* **Assignment**
Below are the entries; give again exactly the lines from the one mentioning "mean Bader charge on nickel atoms: 1.33 e" through the one mentioning "mean Bader charge on hydrogen atoms: 0.50 e", inclusive.

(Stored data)
First-principles data

## monoclinic C₈H₉F₈N₄NiP [No. 15]
r2SCAN+rVV10 results
mean Bader charge on nickel atoms: 1.33 e
mean Bader charge on carbon atoms: 0.58 e
mean Bader charge on phosphorus atoms: 3.99 e
mean Bader charge on nitrogen atoms: -1.31 e
mean Bader charge on hydrogen atoms: 0.20 e
mean Bader charge on fluorine atoms: -0.82 e

## triclinic C₆H₉N₁₅O₄ [No. 2]
r2SCAN+rVV10 results
mean Bader charge on carbon atoms: 1.24 e
mean Bader charge on hydrogen atoms: 0.50 e
mean Bader charge on oxygen atoms: -0.51 e
mean Bader charge on nitrogen atoms: -0.66 e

* **Answer for the task**
mean Bader charge on nickel atoms: 1.33 e
mean Bader charge on carbon atoms: 0.58 e
mean Bader charge on phosphorus atoms: 3.99 e
mean Bader charge on nitrogen atoms: -1.31 e
mean Bader charge on hydrogen atoms: 0.20 e
mean Bader charge on fluorine atoms: -0.82 e

## triclinic C₆H₉N₁₅O₄ [No. 2]
r2SCAN+rVV10 results
mean Bader charge on carbon atoms: 1.24 e
mean Bader charge on hydrogen atoms: 0.50 e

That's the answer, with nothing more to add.